WHAT YOU NEED TO DO
Locate the line bearing "Answer: Franck–Condon (vertical)" in the material below, then reproduce it and each following line up to and including the line bearing "A: The Franck–Condon".

══ PROVIDED RECORDS ══

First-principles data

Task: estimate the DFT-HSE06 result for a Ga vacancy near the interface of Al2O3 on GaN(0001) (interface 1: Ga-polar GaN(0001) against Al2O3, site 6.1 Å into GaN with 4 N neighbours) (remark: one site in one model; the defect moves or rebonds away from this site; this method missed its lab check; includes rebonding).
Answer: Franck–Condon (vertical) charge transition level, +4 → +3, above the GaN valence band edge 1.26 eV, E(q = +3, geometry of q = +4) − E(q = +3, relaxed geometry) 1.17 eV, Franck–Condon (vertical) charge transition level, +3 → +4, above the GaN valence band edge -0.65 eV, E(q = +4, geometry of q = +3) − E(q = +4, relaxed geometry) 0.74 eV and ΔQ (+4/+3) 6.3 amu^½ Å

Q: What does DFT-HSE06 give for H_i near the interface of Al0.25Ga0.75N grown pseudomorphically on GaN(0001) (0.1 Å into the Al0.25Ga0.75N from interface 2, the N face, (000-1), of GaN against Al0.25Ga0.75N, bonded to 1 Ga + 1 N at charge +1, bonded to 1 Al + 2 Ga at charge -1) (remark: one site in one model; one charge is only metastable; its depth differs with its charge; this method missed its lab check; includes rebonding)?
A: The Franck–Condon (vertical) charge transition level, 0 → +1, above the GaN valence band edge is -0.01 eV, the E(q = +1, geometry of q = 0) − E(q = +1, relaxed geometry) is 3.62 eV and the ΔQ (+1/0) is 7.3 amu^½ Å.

═══
══ PROVIDED RECORDS ══

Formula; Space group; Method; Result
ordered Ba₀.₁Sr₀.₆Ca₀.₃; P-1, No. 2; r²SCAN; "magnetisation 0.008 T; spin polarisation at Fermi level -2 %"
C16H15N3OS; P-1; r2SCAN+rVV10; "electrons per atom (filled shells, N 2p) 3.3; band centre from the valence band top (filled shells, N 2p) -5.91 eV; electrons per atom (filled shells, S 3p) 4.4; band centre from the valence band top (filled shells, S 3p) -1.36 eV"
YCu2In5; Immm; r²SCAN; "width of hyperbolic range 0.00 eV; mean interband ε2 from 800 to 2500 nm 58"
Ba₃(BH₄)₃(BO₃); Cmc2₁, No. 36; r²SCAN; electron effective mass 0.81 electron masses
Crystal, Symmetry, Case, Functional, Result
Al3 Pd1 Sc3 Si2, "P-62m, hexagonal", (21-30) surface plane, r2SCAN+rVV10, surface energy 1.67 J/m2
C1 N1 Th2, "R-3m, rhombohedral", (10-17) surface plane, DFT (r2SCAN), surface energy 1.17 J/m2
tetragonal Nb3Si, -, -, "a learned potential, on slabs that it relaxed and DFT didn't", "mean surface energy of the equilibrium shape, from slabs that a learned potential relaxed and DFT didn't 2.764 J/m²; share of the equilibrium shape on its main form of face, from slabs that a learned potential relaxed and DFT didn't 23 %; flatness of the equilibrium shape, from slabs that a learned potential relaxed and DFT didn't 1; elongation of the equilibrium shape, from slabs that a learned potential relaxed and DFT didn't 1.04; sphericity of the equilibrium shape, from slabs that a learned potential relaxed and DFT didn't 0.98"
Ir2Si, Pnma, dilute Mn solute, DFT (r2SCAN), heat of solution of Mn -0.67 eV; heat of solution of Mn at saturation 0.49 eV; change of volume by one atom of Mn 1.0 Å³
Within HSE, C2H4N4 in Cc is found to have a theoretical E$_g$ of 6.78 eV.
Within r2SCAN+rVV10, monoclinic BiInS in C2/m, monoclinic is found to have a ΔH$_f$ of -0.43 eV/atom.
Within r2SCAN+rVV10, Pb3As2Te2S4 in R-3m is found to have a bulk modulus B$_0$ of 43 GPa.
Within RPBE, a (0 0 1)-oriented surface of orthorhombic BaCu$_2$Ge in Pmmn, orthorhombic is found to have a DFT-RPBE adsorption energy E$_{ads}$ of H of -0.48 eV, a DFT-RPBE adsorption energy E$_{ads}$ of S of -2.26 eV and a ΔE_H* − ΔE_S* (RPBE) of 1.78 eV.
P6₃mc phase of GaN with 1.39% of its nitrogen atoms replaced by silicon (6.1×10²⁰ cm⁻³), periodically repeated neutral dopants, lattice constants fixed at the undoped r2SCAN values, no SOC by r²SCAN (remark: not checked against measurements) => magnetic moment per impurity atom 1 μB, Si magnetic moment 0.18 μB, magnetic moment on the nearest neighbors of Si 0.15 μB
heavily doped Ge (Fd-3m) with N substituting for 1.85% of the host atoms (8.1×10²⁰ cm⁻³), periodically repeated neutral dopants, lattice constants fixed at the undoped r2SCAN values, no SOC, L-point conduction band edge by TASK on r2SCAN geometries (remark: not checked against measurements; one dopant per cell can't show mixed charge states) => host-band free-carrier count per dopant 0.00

═══
══ PROVIDED RECORDS ══

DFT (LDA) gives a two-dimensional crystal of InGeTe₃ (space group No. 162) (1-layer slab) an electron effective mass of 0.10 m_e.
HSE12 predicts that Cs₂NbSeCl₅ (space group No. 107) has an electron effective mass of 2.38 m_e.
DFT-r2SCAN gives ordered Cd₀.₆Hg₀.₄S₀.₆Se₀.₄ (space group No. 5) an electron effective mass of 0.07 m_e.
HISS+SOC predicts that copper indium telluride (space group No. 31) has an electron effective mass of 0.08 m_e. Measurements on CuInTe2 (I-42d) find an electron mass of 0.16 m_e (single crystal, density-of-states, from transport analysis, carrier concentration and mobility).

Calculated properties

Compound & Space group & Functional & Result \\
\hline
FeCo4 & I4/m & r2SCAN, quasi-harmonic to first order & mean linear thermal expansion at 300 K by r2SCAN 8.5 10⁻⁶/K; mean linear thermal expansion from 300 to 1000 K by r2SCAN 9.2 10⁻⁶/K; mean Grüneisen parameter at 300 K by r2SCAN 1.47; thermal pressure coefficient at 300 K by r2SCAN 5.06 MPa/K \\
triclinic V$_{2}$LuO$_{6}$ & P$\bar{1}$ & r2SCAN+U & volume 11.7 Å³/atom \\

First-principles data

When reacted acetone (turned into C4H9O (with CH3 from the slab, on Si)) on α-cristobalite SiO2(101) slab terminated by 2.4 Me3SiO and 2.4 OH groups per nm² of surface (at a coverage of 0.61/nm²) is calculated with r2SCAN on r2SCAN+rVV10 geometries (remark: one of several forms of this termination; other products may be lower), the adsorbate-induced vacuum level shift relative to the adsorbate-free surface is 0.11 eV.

═══

EXERCISE RESPONSE
Answer: Franck–Condon (vertical) charge transition level, +4 → +3, above the GaN valence band edge 1.26 eV, E(q = +3, geometry of q = +4) − E(q = +3, relaxed geometry) 1.17 eV, Franck–Condon (vertical) charge transition level, +3 → +4, above the GaN valence band edge -0.65 eV, E(q = +4, geometry of q = +3) − E(q = +4, relaxed geometry) 0.74 eV and ΔQ (+4/+3) 6.3 amu^½ Å

Q: What does DFT-HSE06 give for H_i near the interface of Al0.25Ga0.75N grown pseudomorphically on GaN(0001) (0.1 Å into the Al0.25Ga0.75N from interface 2, the N face, (000-1), of GaN against Al0.25Ga0.75N, bonded to 1 Ga + 1 N at charge +1, bonded to 1 Al + 2 Ga at charge -1) (remark: one site in one model; one charge is only metastable; its depth differs with its charge; this method missed its lab check; includes rebonding)?
A: The Franck–Condon (vertical) charge transition level, 0 → +1, above the GaN valence band edge is -0.01 eV, the E(q = +1, geometry of q = 0) − E(q = +1, relaxed geometry) is 3.62 eV and the ΔQ (+1/0) is 7.3 amu^½ Å.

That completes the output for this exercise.